◆ EXERCISE REQUIREMENTS ◆
From the entries below, copy exactly the lines from the one that contains "Ba<sub>3</sub>TiS<sub>5</sub> (barium titanium" through the one that contains "FeIn<sub>3</sub>Ti<sub>2</sub>O<sub>10</sub> (iron indium", both included, and only those.

◆ SUPPLIED DATA ◆

—————

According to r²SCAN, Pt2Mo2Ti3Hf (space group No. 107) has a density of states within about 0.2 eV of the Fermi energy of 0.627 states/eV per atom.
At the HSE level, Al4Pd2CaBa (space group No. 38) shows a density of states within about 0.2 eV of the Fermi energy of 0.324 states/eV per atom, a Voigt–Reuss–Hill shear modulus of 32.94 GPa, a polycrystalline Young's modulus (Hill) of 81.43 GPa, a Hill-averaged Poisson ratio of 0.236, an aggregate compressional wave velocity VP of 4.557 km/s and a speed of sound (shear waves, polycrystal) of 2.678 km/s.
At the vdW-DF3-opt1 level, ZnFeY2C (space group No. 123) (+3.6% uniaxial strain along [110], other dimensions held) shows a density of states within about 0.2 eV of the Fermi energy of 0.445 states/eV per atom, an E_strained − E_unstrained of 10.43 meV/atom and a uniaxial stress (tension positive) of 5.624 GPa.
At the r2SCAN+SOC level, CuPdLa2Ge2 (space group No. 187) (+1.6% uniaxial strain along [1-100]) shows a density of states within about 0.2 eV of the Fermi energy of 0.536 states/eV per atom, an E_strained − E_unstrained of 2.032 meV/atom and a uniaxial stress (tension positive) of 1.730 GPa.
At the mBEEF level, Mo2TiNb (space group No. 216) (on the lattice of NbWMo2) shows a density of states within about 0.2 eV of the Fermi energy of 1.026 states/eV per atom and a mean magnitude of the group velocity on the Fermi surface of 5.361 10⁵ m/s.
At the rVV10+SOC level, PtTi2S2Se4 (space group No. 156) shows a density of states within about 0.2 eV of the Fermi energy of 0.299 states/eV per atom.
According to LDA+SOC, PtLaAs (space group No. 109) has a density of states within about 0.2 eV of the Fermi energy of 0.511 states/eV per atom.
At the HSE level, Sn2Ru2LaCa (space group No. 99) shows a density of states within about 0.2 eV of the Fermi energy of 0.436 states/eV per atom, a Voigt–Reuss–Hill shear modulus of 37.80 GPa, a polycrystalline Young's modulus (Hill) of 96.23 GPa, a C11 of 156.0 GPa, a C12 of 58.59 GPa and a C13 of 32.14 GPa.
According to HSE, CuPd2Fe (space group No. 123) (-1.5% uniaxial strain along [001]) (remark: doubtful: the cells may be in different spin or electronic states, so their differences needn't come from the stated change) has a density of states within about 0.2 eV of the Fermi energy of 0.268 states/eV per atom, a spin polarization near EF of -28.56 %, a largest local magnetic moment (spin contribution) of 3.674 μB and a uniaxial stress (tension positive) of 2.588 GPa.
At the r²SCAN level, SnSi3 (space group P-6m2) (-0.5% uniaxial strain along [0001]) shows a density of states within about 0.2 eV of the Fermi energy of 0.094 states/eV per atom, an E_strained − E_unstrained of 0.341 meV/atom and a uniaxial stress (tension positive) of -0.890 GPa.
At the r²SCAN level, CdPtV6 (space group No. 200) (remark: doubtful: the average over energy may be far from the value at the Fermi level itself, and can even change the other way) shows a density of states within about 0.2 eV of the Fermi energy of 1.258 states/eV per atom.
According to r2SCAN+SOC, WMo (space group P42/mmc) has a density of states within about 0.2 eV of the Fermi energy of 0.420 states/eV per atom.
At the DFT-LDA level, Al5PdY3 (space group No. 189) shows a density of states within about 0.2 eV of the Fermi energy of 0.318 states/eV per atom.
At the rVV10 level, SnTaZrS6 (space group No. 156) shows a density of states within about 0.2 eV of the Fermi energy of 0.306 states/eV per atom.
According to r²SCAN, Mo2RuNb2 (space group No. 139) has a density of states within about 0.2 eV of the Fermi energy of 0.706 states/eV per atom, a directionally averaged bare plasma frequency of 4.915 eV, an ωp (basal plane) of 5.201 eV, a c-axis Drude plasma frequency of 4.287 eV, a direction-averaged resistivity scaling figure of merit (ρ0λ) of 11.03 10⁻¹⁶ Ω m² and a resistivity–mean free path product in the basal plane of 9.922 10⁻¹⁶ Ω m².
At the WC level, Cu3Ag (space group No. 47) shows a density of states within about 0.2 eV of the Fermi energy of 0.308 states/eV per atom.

—————

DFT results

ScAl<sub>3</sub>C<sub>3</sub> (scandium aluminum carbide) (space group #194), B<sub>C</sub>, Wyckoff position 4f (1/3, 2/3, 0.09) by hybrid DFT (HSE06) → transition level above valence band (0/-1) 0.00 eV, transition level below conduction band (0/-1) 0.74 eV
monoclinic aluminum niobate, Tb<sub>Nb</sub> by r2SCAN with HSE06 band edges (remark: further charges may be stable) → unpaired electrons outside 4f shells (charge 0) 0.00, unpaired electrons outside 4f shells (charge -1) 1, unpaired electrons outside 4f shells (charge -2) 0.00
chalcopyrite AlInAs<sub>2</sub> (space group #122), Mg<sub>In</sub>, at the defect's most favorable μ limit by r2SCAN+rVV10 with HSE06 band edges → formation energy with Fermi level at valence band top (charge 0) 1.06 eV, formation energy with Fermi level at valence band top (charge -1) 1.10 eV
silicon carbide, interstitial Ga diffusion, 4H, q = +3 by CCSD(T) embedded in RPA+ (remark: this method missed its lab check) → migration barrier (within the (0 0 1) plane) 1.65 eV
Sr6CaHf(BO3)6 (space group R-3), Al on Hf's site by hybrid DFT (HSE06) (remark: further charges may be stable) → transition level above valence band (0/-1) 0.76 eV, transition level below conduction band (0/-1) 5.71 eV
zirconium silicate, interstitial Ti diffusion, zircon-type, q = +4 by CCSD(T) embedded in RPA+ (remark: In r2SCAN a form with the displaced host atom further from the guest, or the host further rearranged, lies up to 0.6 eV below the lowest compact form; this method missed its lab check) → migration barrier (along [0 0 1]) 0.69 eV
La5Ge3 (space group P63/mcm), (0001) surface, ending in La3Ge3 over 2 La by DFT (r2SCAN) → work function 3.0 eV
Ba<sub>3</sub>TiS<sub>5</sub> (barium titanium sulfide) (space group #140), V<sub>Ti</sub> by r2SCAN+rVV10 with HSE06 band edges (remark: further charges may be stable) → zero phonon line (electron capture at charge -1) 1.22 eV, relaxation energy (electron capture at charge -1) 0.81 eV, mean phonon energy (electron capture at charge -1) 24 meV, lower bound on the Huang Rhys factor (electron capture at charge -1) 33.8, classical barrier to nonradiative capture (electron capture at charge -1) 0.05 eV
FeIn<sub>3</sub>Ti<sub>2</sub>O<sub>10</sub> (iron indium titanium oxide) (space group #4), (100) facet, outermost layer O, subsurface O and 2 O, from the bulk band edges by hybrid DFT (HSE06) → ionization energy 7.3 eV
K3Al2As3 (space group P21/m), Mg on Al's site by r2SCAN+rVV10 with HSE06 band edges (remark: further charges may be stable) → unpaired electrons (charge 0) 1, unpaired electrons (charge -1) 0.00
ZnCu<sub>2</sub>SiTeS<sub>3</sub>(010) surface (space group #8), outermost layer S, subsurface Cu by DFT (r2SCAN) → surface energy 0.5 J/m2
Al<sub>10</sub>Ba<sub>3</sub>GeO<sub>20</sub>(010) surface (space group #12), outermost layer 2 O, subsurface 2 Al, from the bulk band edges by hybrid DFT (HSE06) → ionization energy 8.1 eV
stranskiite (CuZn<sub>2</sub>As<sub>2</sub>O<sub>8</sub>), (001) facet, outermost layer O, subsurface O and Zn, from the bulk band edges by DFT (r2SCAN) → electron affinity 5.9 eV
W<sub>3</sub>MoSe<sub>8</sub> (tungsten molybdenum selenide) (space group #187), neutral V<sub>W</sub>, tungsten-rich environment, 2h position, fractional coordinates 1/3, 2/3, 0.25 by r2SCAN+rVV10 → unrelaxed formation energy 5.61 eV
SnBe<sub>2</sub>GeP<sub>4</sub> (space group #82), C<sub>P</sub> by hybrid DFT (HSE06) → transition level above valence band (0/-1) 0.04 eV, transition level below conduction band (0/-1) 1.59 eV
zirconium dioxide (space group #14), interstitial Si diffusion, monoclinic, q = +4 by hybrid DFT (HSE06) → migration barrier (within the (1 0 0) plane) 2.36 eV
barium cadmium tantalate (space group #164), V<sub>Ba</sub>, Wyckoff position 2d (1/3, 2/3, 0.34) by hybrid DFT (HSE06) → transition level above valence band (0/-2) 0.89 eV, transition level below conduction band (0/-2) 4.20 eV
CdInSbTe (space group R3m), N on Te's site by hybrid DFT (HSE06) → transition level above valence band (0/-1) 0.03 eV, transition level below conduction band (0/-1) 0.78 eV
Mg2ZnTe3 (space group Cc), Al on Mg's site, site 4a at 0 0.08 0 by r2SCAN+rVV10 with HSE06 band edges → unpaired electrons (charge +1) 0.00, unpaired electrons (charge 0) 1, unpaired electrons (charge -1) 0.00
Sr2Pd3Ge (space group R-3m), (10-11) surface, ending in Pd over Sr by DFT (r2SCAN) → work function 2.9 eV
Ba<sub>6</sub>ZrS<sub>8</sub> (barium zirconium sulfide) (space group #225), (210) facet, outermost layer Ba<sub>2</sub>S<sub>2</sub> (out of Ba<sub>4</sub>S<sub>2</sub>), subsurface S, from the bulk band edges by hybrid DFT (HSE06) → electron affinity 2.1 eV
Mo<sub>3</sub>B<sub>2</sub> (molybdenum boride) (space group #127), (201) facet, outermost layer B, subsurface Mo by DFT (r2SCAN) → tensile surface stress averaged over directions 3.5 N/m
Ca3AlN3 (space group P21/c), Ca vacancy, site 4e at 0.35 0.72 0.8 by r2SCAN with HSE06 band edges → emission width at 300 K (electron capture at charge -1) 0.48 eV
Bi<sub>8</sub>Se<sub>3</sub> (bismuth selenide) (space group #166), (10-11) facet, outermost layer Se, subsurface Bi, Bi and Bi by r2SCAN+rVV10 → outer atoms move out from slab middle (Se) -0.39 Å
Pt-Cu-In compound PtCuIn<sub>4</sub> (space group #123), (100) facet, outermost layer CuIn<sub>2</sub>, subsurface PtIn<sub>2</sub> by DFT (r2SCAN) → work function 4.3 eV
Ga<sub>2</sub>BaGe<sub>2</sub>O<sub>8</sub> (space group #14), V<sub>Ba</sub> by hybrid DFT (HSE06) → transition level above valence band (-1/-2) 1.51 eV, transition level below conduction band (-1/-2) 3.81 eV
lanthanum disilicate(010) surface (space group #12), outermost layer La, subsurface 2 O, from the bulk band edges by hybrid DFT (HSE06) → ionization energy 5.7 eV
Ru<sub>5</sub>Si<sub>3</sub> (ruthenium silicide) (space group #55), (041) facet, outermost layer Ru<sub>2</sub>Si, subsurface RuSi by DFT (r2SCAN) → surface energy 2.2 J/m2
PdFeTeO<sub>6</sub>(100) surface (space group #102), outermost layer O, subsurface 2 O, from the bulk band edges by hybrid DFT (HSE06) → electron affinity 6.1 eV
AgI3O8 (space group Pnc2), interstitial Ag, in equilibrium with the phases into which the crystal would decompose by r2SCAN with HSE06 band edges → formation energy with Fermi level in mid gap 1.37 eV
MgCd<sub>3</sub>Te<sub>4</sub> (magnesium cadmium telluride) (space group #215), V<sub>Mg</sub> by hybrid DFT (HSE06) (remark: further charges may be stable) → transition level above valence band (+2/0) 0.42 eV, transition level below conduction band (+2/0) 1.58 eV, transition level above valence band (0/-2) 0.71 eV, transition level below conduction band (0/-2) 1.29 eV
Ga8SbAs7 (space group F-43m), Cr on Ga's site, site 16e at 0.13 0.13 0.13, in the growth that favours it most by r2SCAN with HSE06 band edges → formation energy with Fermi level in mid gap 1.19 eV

—————

◆ ANSWER SPACE ◆
Ba<sub>3</sub>TiS<sub>5</sub> (barium titanium sulfide) (space group #140), V<sub>Ti</sub> by r2SCAN+rVV10 with HSE06 band edges (remark: further charges may be stable) → zero phonon line (electron capture at charge -1) 1.22 eV, relaxation energy (electron capture at charge -1) 0.81 eV, mean phonon energy (electron capture at charge -1) 24 meV, lower bound on the Huang Rhys factor (electron capture at charge -1) 33.8, classical barrier to nonradiative capture (electron capture at charge -1) 0.05 eV
FeIn<sub>3</sub>Ti<sub>2</sub>O<sub>10</sub> (iron indium titanium oxide) (space group #4), (100) facet, outermost layer O, subsurface O and 2 O, from the bulk band edges by hybrid DFT (HSE06) → ionization energy 7.3 eV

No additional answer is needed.